### PROBLEM STATEMENT
Go line by line through the entries below and count those containing the string "another"; give only the count.

(Data excerpts)
****************
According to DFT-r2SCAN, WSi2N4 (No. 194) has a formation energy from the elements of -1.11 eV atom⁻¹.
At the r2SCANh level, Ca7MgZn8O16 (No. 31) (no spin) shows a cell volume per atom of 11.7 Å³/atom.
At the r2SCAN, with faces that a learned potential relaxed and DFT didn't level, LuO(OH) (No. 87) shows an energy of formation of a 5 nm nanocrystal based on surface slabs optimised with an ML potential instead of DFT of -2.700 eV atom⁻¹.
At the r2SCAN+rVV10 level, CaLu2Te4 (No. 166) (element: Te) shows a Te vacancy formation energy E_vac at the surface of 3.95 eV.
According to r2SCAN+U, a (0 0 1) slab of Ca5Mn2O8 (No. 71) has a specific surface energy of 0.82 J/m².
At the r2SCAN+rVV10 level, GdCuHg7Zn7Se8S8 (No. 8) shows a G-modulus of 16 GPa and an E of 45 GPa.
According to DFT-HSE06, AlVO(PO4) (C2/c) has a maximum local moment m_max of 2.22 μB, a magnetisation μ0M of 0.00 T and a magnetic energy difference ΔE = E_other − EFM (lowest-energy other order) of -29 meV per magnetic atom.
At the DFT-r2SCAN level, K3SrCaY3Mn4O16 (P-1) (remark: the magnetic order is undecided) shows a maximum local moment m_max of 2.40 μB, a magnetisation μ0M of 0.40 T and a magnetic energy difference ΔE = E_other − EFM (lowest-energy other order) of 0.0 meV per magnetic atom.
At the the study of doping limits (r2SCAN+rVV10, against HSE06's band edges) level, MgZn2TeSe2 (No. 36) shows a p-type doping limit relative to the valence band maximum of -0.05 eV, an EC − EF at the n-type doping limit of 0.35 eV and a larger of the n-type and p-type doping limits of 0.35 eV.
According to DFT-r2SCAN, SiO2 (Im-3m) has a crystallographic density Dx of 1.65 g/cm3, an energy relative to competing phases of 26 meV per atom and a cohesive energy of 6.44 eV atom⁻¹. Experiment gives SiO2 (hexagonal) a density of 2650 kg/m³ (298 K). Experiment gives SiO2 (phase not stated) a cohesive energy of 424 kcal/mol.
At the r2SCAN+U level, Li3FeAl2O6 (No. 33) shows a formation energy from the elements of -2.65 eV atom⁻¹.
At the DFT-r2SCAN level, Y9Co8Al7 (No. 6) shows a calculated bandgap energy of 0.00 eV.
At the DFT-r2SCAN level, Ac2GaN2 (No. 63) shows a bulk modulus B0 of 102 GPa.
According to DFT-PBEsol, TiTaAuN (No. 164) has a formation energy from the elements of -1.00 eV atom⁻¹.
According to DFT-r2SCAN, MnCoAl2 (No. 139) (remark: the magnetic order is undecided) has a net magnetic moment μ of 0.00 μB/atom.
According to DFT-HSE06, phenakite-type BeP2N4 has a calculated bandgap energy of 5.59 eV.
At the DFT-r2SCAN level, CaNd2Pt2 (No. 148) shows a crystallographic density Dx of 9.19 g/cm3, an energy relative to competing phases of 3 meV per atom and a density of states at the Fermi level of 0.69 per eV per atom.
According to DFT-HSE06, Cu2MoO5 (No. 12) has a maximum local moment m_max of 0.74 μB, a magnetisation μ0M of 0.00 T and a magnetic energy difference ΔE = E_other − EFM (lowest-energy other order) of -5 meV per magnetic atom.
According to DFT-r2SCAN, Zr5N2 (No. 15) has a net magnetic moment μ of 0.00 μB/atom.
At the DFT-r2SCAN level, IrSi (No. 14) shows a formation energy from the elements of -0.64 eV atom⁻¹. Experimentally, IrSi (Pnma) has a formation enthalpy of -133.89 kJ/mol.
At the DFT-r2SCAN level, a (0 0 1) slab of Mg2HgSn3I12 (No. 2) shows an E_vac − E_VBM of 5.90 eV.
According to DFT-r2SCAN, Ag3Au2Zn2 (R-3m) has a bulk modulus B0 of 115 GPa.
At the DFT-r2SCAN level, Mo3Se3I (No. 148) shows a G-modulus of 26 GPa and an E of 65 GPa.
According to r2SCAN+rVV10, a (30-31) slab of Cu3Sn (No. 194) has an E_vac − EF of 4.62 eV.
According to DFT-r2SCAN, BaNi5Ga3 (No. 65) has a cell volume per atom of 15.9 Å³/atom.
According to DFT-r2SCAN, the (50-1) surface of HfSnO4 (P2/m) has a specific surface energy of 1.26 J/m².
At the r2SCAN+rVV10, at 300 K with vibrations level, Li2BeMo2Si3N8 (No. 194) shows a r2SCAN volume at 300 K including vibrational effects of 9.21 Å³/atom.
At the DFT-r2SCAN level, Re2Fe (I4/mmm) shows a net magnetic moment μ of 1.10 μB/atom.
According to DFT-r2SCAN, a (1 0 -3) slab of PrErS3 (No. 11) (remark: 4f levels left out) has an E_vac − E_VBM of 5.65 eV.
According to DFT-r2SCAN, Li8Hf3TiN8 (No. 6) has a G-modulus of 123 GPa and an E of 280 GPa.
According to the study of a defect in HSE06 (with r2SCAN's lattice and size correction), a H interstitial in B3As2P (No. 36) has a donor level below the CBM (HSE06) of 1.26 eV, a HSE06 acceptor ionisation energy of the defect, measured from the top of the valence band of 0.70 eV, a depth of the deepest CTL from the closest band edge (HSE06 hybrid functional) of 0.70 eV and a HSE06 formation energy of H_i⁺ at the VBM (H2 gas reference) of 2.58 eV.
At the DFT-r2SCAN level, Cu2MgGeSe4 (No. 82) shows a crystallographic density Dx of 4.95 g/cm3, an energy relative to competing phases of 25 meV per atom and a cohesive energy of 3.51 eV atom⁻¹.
****************
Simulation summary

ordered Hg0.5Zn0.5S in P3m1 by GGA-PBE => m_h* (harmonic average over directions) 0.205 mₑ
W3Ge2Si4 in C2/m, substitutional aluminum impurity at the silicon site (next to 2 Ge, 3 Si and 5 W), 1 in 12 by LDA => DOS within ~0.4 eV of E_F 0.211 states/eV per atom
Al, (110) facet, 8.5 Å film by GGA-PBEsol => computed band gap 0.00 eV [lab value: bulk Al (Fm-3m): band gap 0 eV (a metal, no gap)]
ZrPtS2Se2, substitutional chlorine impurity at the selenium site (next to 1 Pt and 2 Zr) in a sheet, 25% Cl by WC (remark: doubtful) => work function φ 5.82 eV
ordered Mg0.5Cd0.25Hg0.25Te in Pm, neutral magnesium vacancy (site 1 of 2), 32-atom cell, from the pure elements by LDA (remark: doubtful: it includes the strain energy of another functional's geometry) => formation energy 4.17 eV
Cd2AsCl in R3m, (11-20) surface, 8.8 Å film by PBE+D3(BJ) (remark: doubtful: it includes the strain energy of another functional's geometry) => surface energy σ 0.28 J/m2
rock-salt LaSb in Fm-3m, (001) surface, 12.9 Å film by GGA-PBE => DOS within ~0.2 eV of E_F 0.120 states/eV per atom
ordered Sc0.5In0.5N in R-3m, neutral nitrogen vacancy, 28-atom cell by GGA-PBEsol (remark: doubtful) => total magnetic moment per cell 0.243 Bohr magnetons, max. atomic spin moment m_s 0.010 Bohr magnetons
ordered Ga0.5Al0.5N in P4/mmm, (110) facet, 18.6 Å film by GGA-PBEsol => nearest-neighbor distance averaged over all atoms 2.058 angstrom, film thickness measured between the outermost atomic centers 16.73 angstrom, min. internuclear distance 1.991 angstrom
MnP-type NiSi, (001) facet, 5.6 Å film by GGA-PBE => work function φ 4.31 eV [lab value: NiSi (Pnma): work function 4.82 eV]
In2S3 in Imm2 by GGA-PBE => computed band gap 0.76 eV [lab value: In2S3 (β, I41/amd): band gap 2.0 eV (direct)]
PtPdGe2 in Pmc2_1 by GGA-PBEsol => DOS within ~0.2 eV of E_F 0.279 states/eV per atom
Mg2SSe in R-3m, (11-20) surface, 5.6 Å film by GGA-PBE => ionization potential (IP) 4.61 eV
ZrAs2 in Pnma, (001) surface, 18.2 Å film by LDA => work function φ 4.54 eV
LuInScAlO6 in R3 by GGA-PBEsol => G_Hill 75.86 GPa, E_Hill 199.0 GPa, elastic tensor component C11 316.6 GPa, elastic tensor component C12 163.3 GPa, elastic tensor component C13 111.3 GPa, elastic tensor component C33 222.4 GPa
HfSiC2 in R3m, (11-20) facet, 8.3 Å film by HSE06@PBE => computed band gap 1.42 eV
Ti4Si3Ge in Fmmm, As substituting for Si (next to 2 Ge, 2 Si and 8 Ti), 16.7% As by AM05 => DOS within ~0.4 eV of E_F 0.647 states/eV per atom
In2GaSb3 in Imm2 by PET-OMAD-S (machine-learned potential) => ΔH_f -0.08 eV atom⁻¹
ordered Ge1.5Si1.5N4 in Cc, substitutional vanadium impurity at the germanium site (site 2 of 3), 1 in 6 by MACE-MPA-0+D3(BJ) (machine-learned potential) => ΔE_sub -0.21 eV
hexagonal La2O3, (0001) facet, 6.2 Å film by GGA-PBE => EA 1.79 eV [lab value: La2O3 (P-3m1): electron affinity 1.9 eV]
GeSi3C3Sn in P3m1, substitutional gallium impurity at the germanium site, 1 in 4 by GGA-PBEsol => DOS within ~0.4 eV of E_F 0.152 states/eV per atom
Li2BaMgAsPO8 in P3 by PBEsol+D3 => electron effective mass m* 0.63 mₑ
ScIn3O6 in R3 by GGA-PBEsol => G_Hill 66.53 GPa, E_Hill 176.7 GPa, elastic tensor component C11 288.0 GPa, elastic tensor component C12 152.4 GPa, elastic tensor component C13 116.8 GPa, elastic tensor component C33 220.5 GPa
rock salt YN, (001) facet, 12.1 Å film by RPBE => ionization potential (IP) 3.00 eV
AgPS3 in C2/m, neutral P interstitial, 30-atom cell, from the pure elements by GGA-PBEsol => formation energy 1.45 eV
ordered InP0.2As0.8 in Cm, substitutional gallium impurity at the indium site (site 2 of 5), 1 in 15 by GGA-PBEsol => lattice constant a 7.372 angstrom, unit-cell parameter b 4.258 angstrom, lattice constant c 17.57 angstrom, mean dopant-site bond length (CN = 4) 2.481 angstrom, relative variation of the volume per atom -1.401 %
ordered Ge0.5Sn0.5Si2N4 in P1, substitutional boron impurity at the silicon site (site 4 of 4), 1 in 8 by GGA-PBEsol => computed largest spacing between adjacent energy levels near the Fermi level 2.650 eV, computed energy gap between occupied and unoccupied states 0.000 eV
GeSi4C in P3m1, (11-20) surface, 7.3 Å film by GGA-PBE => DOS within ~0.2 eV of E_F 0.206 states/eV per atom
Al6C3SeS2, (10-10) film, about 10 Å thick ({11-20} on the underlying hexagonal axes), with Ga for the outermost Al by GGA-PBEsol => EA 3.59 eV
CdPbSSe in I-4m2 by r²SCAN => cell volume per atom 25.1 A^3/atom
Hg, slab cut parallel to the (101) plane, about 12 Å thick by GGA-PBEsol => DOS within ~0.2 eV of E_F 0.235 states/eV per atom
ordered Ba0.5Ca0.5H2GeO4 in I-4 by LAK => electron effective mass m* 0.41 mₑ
****************
### ANSWER BOX
2